The task
Report the count of lines below that include "Cmcm", without any other text.

Dataset content section start

According to ML-r²SCAN, the W/β-Ga₂O₃(010) interface has an interfacial energy γ of 2.02 J m-2.

According to ML-r²SCAN+rVV10, BaHCl₃ (P4₂/nmc) has a ΔEf of -2.02 eV/atom.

Sr7LaMg6Ir3 (No. 11) by ML-r2SCAN => estimated bandgap energy 0.00 eV
Sr2YTaO6 (No. 225) by ML-r2SCAN => total (electronic + ionic) dielectric constant 50.7
Fm-3m SrTe(100) on I4/mmm Bi2O2Se(101) by ML-r²SCAN+rVV10 (remark: this method failed a lab check) => W_sep 0.52 J/m2
FeAg8 (No. 139), (411) facet by ML-r2SCAN => specific surface energy 1.05 J/m2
Values estimated by a neural network for real and hypothetical materials (not simulated directly)

tetragonal ZrF₄ (zirconium fluoride) (I4₁/amd, no. 141) was studied in ML-r2SCAN meta-GGA, where its energy separation between the two lowest conduction bands equals 0.05 eV. the rock salt-type NbN(110)/Pb(001) interface was studied in ML-r2SCAN+rVV10 (remark: this method failed a lab check), where its wetting angle θ equals 0 °. Fe_Ca in rhombohedral CaBi₂HfO₆ (R3, no. 146) (in the growth that favours it most) was studied in ML-r2SCAN with HSE06 band edges (remark: further charges may be stable), where its defect formation energy ΔHD,q (q = -1, EF = EV) equals 4.00 eV. Within ML-r2SCAN+U, orthorhombic FV₂O₅ (Pmn2₁, no. 31) is found to have a magnetic moment per atom of 0.017 μB/atom.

* Co (P6_3/mmc, hexagonal), isolated Sr impurity: ML-r²SCAN heat of solution from its element 4.6 eV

# Output of a DFT surrogate for real and hypothetical materials

ML-DFT-r2SCAN run on Sn2InBa8 (C2/m) finished: ρ(300 K) = 194 uOhm cm
ML-DFT-r2SCAN run on Ru2Sn3Rh9Ho3 (P-62m) finished: ρ(300 K) = 73 uOhm cm
ML-DFT-r2SCAN run on Au4Ir5La (P4/m) finished: ρ(300 K) = 44.3 uOhm cm
ML-DFT-r2SCAN run on WLiN2 (P6_3/mmc) finished: ρ(300 K) = 85 uOhm cm
ML-PBEsol + spin-orbit coupling run on InSb2 (P-3m1) finished: ρ(300 K) = 20.7 uOhm cm
ML-DFT-r2SCAN run on IrDySi3 (I4mm) finished: ρ(300 K) = 26.6 uOhm cm
ML-DFT-PBEsol run on Sm2MgGe2 (P4/mbm) finished: ρ(300 K) = 42.8 uOhm cm
ML-DFT-r2SCAN run on La4NdO (Cmcm) finished: ρ(300 K) = 114 uOhm cm
ML-DFT-r2SCAN run on TiZr2B4N (R-3m) finished: ρ(300 K) = 12.1 uOhm cm
ML-DFT-PBEsol run on InY3N2 (P6_3/mmc) finished: ρ(300 K) = 30.4 uOhm cm
ML-DFT-r2SCAN run on Lu4Fe10Ir6Pt5Rh (Cmcm) finished: ρ(300 K) = 49 uOhm cm
ML-DFT-PBEsol run on Ni5Ge2S3 (C2/m) finished: ρ(300 K) = 42.7 uOhm cm
ML-DFT-r2SCAN run on Ga2La8Si (C2/m) finished: ρ(300 K) = 202 uOhm cm
ML-DFT-r2SCAN run on Au5Pd6S (P2/m) finished: ρ(300 K) = 15.8 uOhm cm
ML-DFT-r2SCAN run on Ca4Mg6ZnSn3 (Pm) finished: ρ(300 K) = 53 uOhm cm
ML-DFT-r2SCAN run on AuCo2Te4 (Fd-3m) finished: ρ(300 K) = 65 uOhm cm
ML-DFT-r2SCAN run on Pd2Ni7Zn3Y6 (P-4) finished: ρ(300 K) = 50 uOhm cm
ML-DFT-r2SCAN run on C15 Laves phase Pt2Ba finished: ρ(300 K) = 30.1 uOhm cm
ML-DFT-r2SCAN run on VTi4LiN4 (Imm2) finished: ρ(300 K) = 49 uOhm cm
ML-DFT-r2SCAN run on MnCrSi4 (P4/mmm) finished: ρ(300 K) = 39.9 uOhm cm
ML-DFT-r2SCAN run on Ce2PSe (R-3m) finished: ρ(300 K) = 29.3 uOhm cm
ML-DFT-r2SCAN run on Nb12Y (I4/mmm) finished: ρ(300 K) = 84 uOhm cm
ML-DFT-r2SCAN run on Sr2LaInO (P4/mmm) finished: ρ(300 K) = 53 uOhm cm
ML-DFT-r2SCAN run on BiPd3 (Pmma) finished: ρ(300 K) = 29.5 uOhm cm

Dataset content section end

Task result
2